#### Description of the task:
Below are entries; output exactly the lines from the one with "PrZn0.9Ba0.1AsO: 1.64, 320, 1849" to the one with "We ran ML-r2SCAN meta-GGA on LaTh2Mn3C6", both included, and nothing else.

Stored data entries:
• • • •
{"formula": "BaTi₀.₅Ge₀.₅O₃/SrHfO₃ heterojunction grown on SrZrO₃(001)", "xc": "an ML model of a dielectric-dependent hybrid+SOC", "remark": "this method failed a lab check", "hole barrier from the first layer into the second layer [eV]": 0.73}
{"formula": "β-Al₀.₇₅In₀.₅Ga₀.₇₅O₃/β-(Al₀.₃₇₅Ga₀.₆₂₅)₂O₃ heterojunction grown on β-Al₀.₅Ga₁.₅O₃(001)", "xc": "an ML model of a dielectric-dependent hybrid+SOC", "remark": "this method failed a lab check", "hole barrier from the first layer into the second layer [eV]": 0.25}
## MgCu2 on BP(001)
ML-r²SCAN with HSE06 band edges results
remark: this method failed a lab check
p-type Schottky barrier height: 0.93 eV

## titanium diantimonide–SiGe(100) interface
ML-r²SCAN with HSE06 band edges results
remark: this method failed a lab check
p-type Schottky barrier height: 0.40 eV

## TaS2 on Si(110)
ML-r²SCAN with HSE06 band edges results
remark: this method failed a lab check
p-type Schottky barrier height: 0.93 eV

## AuPb2 on 6H-SiC(0001)
ML-r²SCAN with HSE06 band edges results
remark: this method failed a lab check
p-type Schottky barrier height: 1.75 eV

## tungsten diphosphide–InGaAs2(001) interface
ML-r²SCAN with HSE06 band edges results
remark: this method failed a lab check
p-type Schottky barrier height: 0.56 eV

## Mo8P5–AlGaN2(0001) interface
ML-r²SCAN with HSE06 band edges results
remark: this method failed a lab check
p-type Schottky barrier height: 2.70 eV

## Mo3Ge–SiGe(110) interface
ML-r²SCAN with HSE06 band edges results
remark: this method failed a lab check
p-type Schottky barrier height: 0.37 eV

## V3Pt–AlGaN2(0001) interface
ML-r²SCAN with HSE06 band edges results
remark: this method failed a lab check
p-type Schottky barrier height: 3.06 eV

## VNi2–aluminum nitride (000-1) interface
ML-r²SCAN with HSE06 band edges results
remark: this method failed a lab check
p-type Schottky barrier height: 3.24 eV

## nickel arsenide–O-terminated diamond(110) interface
ML-r²SCAN with HSE06 band edges results
remark: this method failed a lab check
p-type Schottky barrier height: 1.72 eV

## ScNi–β-Ga2O3(100) interface
ML-r²SCAN with HSE06 band edges results
remark: this method failed a lab check
p-type Schottky barrier height: 4.20 eV

## Ni4B3–AlGaN2(000-1) interface
ML-r²SCAN with HSE06 band edges results
remark: this method failed a lab check
p-type Schottky barrier height: 2.65 eV

## tungsten digermanide–6H-SiC(0001) interface
ML-r²SCAN with HSE06 band edges results
remark: this method failed a lab check
p-type Schottky barrier height: 1.69 eV

## tungsten mononitride–aluminum nitride (000-1) interface
ML-r²SCAN with HSE06 band edges results
remark: this method failed a lab check
p-type Schottky barrier height: 2.83 eV

## zirconium tritelluride–germanium(110) interface
ML-r²SCAN with HSE06 band edges results
remark: this method failed a lab check
p-type Schottky barrier height: 0.12 eV

## VPt–AlGaN2(0001) interface
ML-r²SCAN with HSE06 band edges results
remark: this method failed a lab check
p-type Schottky barrier height: 2.25 eV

Estimates, from a fitted model

Columns: ML-estimated band gap [eV]; ML-estimated characteristic Debye temperature [K]; ML-estimated melting temperature [K]
Sb1.86Mn0.14S3 (Pnma, no. 62): 1.48, 210, 824
PrZn0.9Ba0.1AsO: 1.64, 320, 1849
Sc0.05Y0.95N: 1.72, 600, 2863
GaSiTe: 1.47, 230, 1073
Ga4SmNaSe8: 2.43, 210, 1167
Bi2GdFO4 (P4/mmm, no. 123): 2.58, 290, 1486
CuHgSI0.97Y0.03: 1.84, 150, 880
Sn0.58Ca0.42Se: 1.23, 240, 1281
HgCuAgSiTe4: 0.80, 170, 922
RbIn0.62Ga0.38S2: 3.25, 200, 1161
TeAsH15C6I2: 2.50, 190, 420
HfK2Cl6: 5.06, 180, 1015
NaTl2P3H2O10: 4.78, 260, 726
Pb0.56Sn0.44Te: 0.08, 180, 1107
As0.04C0.96: 2.50, 1000, 1909
Nb4Cu2O11: 1.90, 410, 1534
NaP0.2Sb0.8S2: 2.01, 210, 800
NaY0.2In0.8Se2O6: 4.77, 310, 1030
AgBiI4O12: 2.82, 220, 779
Pb2.53Sn0.47O4: 2.53, 200, 1060
Na2ZrF2SeSO6: 4.51, 320, 932
LiNa3PbO4: 2.48, 350, 1090
SnS0.88Se0.12: 1.07, 220, 1023
Sr1.99Ca0.01NiWO6: 3.18, 420, 2208
BaCuSeF0.4Cl0.6: 2.88, 240, 1279
K3Sb2Br9: 2.48, 140, 786
GaP0.9Sb0.1 (F-43m, no. 216): 1.96, 410, 1477
Cmcm CsLaZn0.2Hg0.8S3: 3.13, 180, 1290
N2PdRb2: 1.26, 200, 881
InH4CuN3: 2.53, 350, 734
Pm-3m Nb2CuPb3O9: 2.19, 310, 1474
Sr1.4Ba0.6IrO4: 0.31, 350, 1901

ML estimates for possibly hypothetical materials (not calculations)

Mg2CdZn2S5 in I-4m2 by ML-r2SCAN shifted to the HSE06 gap → 589 nm refractive index 2.23
CaPb3Zr4O12 in P1 by ML-r2SCAN shifted to the HSE06 gap → 589 nm refractive index 2.29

Estimates from a network trained on simulations (not simulated directly):

We ran ML-r2SCAN meta-GGA on Ca9Mg34In4Ni6Sn in P-3m1 and found that its absorptive part of the interband relative permittivity at 2 eV is 17.5.

When ZrIrAl5 in P4/mmm is calculated with ML-r2SCAN meta-GGA, the absorptive part of the interband relative permittivity at 2 eV is 16.5.

We ran ML-r2SCAN meta-GGA on LaTh2Mn3C6 in Amm2 and found that its absorptive part of the interband relative permittivity at 2 eV is 16.5.

We ran ML-r2SCAN meta-GGA on SrMnAs3 in Cmcm and found that its absorptive part of the interband relative permittivity at 2 eV is 13.6.

When AuSc6Se3O2 in C2/m is calculated with ML-r2SCAN meta-GGA, the absorptive part of the interband relative permittivity at 2 eV is 10.4.

When Ca3RhSb2O9 in P-3m1 is calculated with ML-r2SCAN meta-GGA, the absorptive part of the interband relative permittivity at 2 eV is 1.07.

We ran ML-r2SCAN meta-GGA on Ni2RuSe4 in P-1 and found that its absorptive part of the interband relative permittivity at 2 eV is 17.9.

We ran ML-r2SCAN meta-GGA on Dy2Pt7In16 in P31m and found that its absorptive part of the interband relative permittivity at 2 eV is 21.0.

When VRuRh in P3m1 is calculated with ML-r2SCAN meta-GGA, the absorptive part of the interband relative permittivity at 2 eV is 52.0.

We ran ML-r2SCAN meta-GGA on ordered Ag2Te0.5S2.5 in I4/m and found that its absorptive part of the interband relative permittivity at 2 eV is 10.0.

We ran ML-r2SCAN meta-GGA on SrY3In9SnPt6 in R3m and found that its absorptive part of the interband relative permittivity at 2 eV is 17.8.

When Nb2Co6B in Fm-3m is calculated with ML-r2SCAN meta-GGA, the absorptive part of the interband relative permittivity at 2 eV is 43.9.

ML-r²SCAN gives a film of RuAl on GaSb(100) an interfacial energy of 0.90 J/m2.
ML-r2SCAN+rVV10 with HSE06 band edges predicts that the single-layer Bi2Se3/Co(0001) interface (remark: this method failed a lab check) has a Schottky barrier Φ_n of -0.80 eV.
ML-r2SCAN+rVV10 gives YbO2H2Cl (P21/m) (calculated at 300 K) a monoisotopic lattice thermal conductivity of 5.1 W/m-K.
ML-r2SCAN+rVV10 gives the (100) face of Ag3Br8 (P21/c) an ionization potential of 6.67 eV.
ML-r²SCAN gives the (11-24) surface of CeNi4B (P6/mmm) an E_vac − E_F of 3.72 eV.
ML-r2SCAN+rVV10 with HSE06 band edges predicts that CuZn(110) on a fluorite-structured CeO2(110) substrate has a Schottky barrier Φ_n of 0.89 eV.
an ML model of a dielectric-dependent hybrid + SOC gives the LaScO3/PbSnxTi1−xO3 (x = 0.25) heterojunction, (001) orientation, at the in-plane lattice constant of LaYO3 (remark: this method failed a lab check) an electron barrier from LaScO3 into PbSn0.25Ti0.75O3 of -2.71 eV.
ML-r2SCAN+rVV10 gives the (111) face of Bi2Sn2Mo15 (P4/mmm) a surface energy γ of 2.18 J/m2.
ML-RPBE predicts that the (111) face of Ta3Ti4N8 (P-1) has a DFT-RPBE adsorption energy E_ads of Cl of -1.79 eV.
an ML model of a dielectric-dependent hybrid + SOC predicts that the LaAlxLu1−xO3 (x = 0.5)/BaxCa1−xSnO3 (x = 0.5) heterojunction, (001) orientation, at the in-plane lattice constant of LaInO3 (remark: this method failed a lab check) has an electron barrier from LaAl0.5Lu0.5O3 into Ba0.5Ca0.5SnO3 of -3.54 eV.
ML-r²SCAN predicts that the (40-1) face of calcium dialuminate (CaAl4O7) (C2/c) (from the bulk band edges) has an ionization potential of 7.24 eV.
ML-r²SCAN predicts that PbRh6Pd3Ni2 (Cmmm) has a predicted energy band gap of 0.00 eV.
ML-r2SCAN+rVV10 with HSE06 band edges gives the single-layer MoTe2/MoSi2(110) interface (remark: this method failed a lab check) a Schottky barrier Φ_n of 0.51 eV.
ML-r2SCAN+rVV10 gives the (10-1) surface of C4B4Se3 (P21/m) a surface energy γ of 0.35 J/m2.
ML-r2SCAN+rVV10 gives Ni3Ce4N7 (Immm) a ħω_p of 1.38 eV.
ML-r2SCAN+rVV10 gives the (110) surface of Tl2CdGeTe4 (I-42m) an ionization potential of 4.49 eV.
ML-r²SCAN predicts that Au4In4Zn20La5 (R-3m) has a modulus of rigidity of 40.1 GPa.
ML-r2SCAN+rVV10 gives amorphous Si52Y48 oxide (remark: a learned potential made the glass) a Young's modulus (Y) of 92 GPa.
ML-r2SCAN+rVV10 gives monolayer PtTe2 on In(101) a work of separation without relaxation of 0.57 J/m2.
ML-r2SCAN+rVV10 with HSE06 band edges gives Pt(111) on a berlinite-structured AlPO4(10−12) substrate a Schottky barrier Φ_n of 3.72 eV.
ML-r²SCAN gives In5Sr4As2P3 (P1) an electronic contribution to the dielectric constant from r2SCAN of 11.1.
ML-r²SCAN gives the (210) surface of Sc2Rh3Al9 (P-43m) a surface energy γ of 1.86 J/m2.
ML-HSE06 + SOC gives the ZnxCd1−xSe (x = 0.1875)/In0.375Al0.625As0.4375Sb0.5625 heterojunction, (110) orientation, at the in-plane lattice constant of GaSb (remark: this method failed a lab check) an electron barrier from Zn0.1875Cd0.8125Se into In0.375Al0.625As0.4375Sb0.5625 of 0.83 eV.
ML-r2SCAN+rVV10 gives As4O3 (R3m) a K_0 of 13.6 GPa.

tetragonal B₂CoFeZn₄ (P4mm) was studied in ML-DFT-r2SCAN, where its plasmonic quality factor −ε1/ε2 at 633 nm equals 0.03.

Within ML-DFT-r2SCAN, La8PdAg2 (C2/m) is found to have a plasmonic quality factor −ε1/ε2 at 633 nm of 0.58.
# ML estimates for real and hypothetical materials

With ML-r2SCAN+D3, we obtain for amorphous Ge$_{13}$Te$_{84}$O$_{3}$ (at.%) (remark: a learned potential made the glass) a formation energy per atom of 0.05 eV/atom. With ML-r2SCAN+D3, we obtain for amorphous Ge$_{22}$Si$_{7}$Se$_{71}$ (at.%) (remark: a learned potential made the glass) a formation energy per atom of -0.20 eV/atom. With ML-DFT (r2SCAN), we obtain for amorphous (SiO$_{2}$)$_{0.802}$(Al$_{2}$O$_{3}$)$_{0.156}$(Ta$_{2}$O$_{5}$)$_{0.042}$ (remark: a learned potential made the glass) a formation energy per atom of -2.95 eV/atom. Calculations on amorphous As11Ge9Si6Se74 with ML-r2SCAN+D3 (remark: a learned potential made the glass) yield a formation energy per atom of -0.11 eV/atom.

BaSrMg2Te2Se2 (Pm-3m) by ML-r²SCAN+rVV10 shifted to the HSE06 gap -> birefringence at 589 nm 0.028
Cs2Cu2ZrTe4 (C222) by ML-r²SCAN+rVV10 shifted to the HSE06 gap -> birefringence at 589 nm 0.177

ML-DFT-r2SCAN predicts that B$_{16}$H$_{32}$Te$_{4}$ in No. 157 has a r2SCAN gap without the coupling of 4.0 eV.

Output of a DFT surrogate for real and hypothetical materials:

We ran ML-r2SCAN+rVV10 on PaBiSbAsSe$_{7}$ (No. 166) and found that its effective mass (holes) is 0.58 m_0.

We ran ML-r2SCAN on amorphous W33B59Nb8 (remark: a learned potential made the glass) and found that its material density is 11.77 g/cm³.

We ran ML-HSE06 on KBiMoWO8 (Pmm2) and found that its estimated band gap is 3.77 eV.

When Fm$\bar{3}$m SnTe(100) covered by Pm$\bar{3}$m Na$_{3}$OCl(100) is calculated with ML-r2SCAN+rVV10 with HSE06 band edges, the E$_{v}$(Na$_{3}$OCl) - E$_{v}$(SnTe) is -2.90 eV.

We ran ML-r2SCAN on ZnNb$_{6}$Al(12$\bar{3}$2) (No. 166) and found that its surface energy γ is 2.26 J/m^2.

When GePAu$_{2}$O$_{2}$ (No. 6) is calculated with ML-PBEsol, the estimated band gap is 0.00 eV.

When Ba3Ge2O7 (P321) is calculated with ML-r2SCANh, the ε$_{s}$ is 10.7.

When a-Al$_{2}$O$_{3}$ with a Ti$_{3}$Sn overlayer, with 2 interfacial O atoms per nm² is calculated with ML-r2SCAN (remark: a learned potential made the glass; this method failed a lab check), the effective work function is 3.87 eV.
• • • •
#### Response area:
PrZn0.9Ba0.1AsO: 1.64, 320, 1849
Sc0.05Y0.95N: 1.72, 600, 2863
GaSiTe: 1.47, 230, 1073
Ga4SmNaSe8: 2.43, 210, 1167
Bi2GdFO4 (P4/mmm, no. 123): 2.58, 290, 1486
CuHgSI0.97Y0.03: 1.84, 150, 880
Sn0.58Ca0.42Se: 1.23, 240, 1281
HgCuAgSiTe4: 0.80, 170, 922
RbIn0.62Ga0.38S2: 3.25, 200, 1161
TeAsH15C6I2: 2.50, 190, 420
HfK2Cl6: 5.06, 180, 1015
NaTl2P3H2O10: 4.78, 260, 726
Pb0.56Sn0.44Te: 0.08, 180, 1107
As0.04C0.96: 2.50, 1000, 1909
Nb4Cu2O11: 1.90, 410, 1534
NaP0.2Sb0.8S2: 2.01, 210, 800
NaY0.2In0.8Se2O6: 4.77, 310, 1030
AgBiI4O12: 2.82, 220, 779
Pb2.53Sn0.47O4: 2.53, 200, 1060
Na2ZrF2SeSO6: 4.51, 320, 932
LiNa3PbO4: 2.48, 350, 1090
SnS0.88Se0.12: 1.07, 220, 1023
Sr1.99Ca0.01NiWO6: 3.18, 420, 2208
BaCuSeF0.4Cl0.6: 2.88, 240, 1279
K3Sb2Br9: 2.48, 140, 786
GaP0.9Sb0.1 (F-43m, no. 216): 1.96, 410, 1477
Cmcm CsLaZn0.2Hg0.8S3: 3.13, 180, 1290
N2PdRb2: 1.26, 200, 881
InH4CuN3: 2.53, 350, 734
Pm-3m Nb2CuPb3O9: 2.19, 310, 1474
Sr1.4Ba0.6IrO4: 0.31, 350, 1901

ML estimates for possibly hypothetical materials (not calculations)

Mg2CdZn2S5 in I-4m2 by ML-r2SCAN shifted to the HSE06 gap → 589 nm refractive index 2.23
CaPb3Zr4O12 in P1 by ML-r2SCAN shifted to the HSE06 gap → 589 nm refractive index 2.29

Estimates from a network trained on simulations (not simulated directly):

We ran ML-r2SCAN meta-GGA on Ca9Mg34In4Ni6Sn in P-3m1 and found that its absorptive part of the interband relative permittivity at 2 eV is 17.5.

When ZrIrAl5 in P4/mmm is calculated with ML-r2SCAN meta-GGA, the absorptive part of the interband relative permittivity at 2 eV is 16.5.

We ran ML-r2SCAN meta-GGA on LaTh2Mn3C6 in Amm2 and found that its absorptive part of the interband relative permittivity at 2 eV is 16.5.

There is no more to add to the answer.